[Your goal] Pull out of the data below the stretch of lines bounded by the one containing "Q: What does ML-r2SCAN+rVV10 give for amorphous WHfSbSe" and the one containing "A: The tensile modulus is 143 GPa.", both bounds included, unchanged.

[Entries supplied]
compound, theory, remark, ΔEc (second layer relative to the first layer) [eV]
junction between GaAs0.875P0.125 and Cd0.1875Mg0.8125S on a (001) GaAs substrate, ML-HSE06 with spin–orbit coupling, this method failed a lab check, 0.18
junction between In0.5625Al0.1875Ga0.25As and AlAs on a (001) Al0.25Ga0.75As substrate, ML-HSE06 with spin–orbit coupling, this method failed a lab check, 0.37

==

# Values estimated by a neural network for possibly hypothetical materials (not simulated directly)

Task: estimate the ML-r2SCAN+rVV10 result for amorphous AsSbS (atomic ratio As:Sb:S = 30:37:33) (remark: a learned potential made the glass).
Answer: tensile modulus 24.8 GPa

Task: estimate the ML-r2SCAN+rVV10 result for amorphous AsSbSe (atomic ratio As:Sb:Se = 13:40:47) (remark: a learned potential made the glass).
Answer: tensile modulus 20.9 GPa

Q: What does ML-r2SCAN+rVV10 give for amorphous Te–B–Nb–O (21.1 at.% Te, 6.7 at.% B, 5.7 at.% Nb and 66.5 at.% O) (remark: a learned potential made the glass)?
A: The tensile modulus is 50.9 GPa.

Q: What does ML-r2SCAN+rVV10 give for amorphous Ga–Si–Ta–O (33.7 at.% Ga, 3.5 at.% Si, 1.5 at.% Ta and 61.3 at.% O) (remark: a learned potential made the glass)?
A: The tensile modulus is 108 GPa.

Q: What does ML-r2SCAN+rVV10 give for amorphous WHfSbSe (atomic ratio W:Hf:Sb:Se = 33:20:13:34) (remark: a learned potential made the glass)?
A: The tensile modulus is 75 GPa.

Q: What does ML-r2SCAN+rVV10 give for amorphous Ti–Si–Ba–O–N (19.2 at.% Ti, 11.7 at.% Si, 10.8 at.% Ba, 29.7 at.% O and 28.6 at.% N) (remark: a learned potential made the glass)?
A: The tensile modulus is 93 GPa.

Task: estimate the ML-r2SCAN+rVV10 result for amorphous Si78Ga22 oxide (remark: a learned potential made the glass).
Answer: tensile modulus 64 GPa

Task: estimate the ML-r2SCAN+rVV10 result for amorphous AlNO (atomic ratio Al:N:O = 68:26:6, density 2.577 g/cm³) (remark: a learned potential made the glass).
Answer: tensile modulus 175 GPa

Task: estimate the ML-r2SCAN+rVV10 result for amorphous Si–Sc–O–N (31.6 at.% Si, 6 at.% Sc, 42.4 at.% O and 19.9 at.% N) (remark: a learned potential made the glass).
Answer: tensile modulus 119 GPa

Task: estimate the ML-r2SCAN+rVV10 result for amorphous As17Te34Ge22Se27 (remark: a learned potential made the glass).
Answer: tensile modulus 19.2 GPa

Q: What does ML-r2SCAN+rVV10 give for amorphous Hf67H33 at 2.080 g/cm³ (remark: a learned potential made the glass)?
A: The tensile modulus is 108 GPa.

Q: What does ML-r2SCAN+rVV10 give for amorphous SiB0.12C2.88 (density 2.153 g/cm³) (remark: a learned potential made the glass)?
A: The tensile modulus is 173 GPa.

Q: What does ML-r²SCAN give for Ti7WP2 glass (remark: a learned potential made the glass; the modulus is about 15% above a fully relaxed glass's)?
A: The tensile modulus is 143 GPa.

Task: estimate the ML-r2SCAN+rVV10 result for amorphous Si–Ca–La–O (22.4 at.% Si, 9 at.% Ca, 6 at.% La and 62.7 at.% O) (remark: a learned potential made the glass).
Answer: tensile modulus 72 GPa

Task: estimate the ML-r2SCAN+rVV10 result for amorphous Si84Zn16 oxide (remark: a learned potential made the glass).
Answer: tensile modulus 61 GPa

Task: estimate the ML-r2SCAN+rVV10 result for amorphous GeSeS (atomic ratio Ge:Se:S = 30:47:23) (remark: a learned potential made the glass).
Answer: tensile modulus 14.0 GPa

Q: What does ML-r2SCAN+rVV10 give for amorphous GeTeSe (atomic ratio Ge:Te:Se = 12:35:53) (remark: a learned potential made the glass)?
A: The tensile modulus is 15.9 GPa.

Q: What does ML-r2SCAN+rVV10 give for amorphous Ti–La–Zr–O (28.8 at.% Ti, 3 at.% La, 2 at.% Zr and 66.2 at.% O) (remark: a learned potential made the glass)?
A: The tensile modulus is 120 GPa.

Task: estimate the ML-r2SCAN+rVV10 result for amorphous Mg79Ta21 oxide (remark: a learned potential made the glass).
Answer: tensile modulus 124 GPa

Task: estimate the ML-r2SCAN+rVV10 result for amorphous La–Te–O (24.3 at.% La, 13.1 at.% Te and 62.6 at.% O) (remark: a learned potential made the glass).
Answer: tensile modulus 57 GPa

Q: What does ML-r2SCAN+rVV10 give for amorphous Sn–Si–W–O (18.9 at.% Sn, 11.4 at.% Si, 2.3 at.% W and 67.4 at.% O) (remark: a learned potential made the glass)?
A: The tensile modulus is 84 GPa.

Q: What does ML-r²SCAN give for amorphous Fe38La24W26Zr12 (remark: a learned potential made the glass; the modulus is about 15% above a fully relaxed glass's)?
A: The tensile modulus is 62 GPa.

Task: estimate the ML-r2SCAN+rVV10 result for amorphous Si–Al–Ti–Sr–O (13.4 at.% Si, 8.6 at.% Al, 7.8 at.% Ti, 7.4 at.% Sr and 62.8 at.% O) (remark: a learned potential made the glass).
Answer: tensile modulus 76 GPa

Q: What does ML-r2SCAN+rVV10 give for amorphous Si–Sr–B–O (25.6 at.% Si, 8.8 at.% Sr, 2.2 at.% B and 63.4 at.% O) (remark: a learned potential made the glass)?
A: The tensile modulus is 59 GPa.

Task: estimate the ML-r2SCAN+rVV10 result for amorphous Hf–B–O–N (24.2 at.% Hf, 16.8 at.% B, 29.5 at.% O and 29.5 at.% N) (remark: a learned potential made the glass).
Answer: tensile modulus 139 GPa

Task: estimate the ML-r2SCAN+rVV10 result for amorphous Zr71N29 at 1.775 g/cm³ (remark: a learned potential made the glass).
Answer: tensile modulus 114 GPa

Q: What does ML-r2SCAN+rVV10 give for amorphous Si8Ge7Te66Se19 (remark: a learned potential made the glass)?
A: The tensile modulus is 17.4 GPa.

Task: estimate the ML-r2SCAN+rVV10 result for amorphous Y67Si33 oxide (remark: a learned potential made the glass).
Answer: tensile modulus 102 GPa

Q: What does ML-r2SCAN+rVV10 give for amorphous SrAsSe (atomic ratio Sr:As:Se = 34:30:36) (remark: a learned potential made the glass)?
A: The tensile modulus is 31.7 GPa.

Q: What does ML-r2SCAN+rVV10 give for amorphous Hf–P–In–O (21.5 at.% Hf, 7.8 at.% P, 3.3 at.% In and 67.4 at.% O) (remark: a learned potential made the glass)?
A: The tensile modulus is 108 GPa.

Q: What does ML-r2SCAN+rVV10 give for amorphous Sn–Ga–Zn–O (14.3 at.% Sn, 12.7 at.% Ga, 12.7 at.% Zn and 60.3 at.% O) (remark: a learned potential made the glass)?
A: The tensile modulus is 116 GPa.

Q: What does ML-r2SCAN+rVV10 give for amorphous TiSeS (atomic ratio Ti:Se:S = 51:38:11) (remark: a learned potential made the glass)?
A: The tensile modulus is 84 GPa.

[Solved exercise]
Q: What does ML-r2SCAN+rVV10 give for amorphous WHfSbSe (atomic ratio W:Hf:Sb:Se = 33:20:13:34) (remark: a learned potential made the glass)?
A: The tensile modulus is 75 GPa.

Q: What does ML-r2SCAN+rVV10 give for amorphous Ti–Si–Ba–O–N (19.2 at.% Ti, 11.7 at.% Si, 10.8 at.% Ba, 29.7 at.% O and 28.6 at.% N) (remark: a learned potential made the glass)?
A: The tensile modulus is 93 GPa.

Task: estimate the ML-r2SCAN+rVV10 result for amorphous Si78Ga22 oxide (remark: a learned potential made the glass).
Answer: tensile modulus 64 GPa

Task: estimate the ML-r2SCAN+rVV10 result for amorphous AlNO (atomic ratio Al:N:O = 68:26:6, density 2.577 g/cm³) (remark: a learned potential made the glass).
Answer: tensile modulus 175 GPa

Task: estimate the ML-r2SCAN+rVV10 result for amorphous Si–Sc–O–N (31.6 at.% Si, 6 at.% Sc, 42.4 at.% O and 19.9 at.% N) (remark: a learned potential made the glass).
Answer: tensile modulus 119 GPa

Task: estimate the ML-r2SCAN+rVV10 result for amorphous As17Te34Ge22Se27 (remark: a learned potential made the glass).
Answer: tensile modulus 19.2 GPa

Q: What does ML-r2SCAN+rVV10 give for amorphous Hf67H33 at 2.080 g/cm³ (remark: a learned potential made the glass)?
A: The tensile modulus is 108 GPa.

Q: What does ML-r2SCAN+rVV10 give for amorphous SiB0.12C2.88 (density 2.153 g/cm³) (remark: a learned potential made the glass)?
A: The tensile modulus is 173 GPa.

Q: What does ML-r²SCAN give for Ti7WP2 glass (remark: a learned potential made the glass; the modulus is about 15% above a fully relaxed glass's)?
A: The tensile modulus is 143 GPa.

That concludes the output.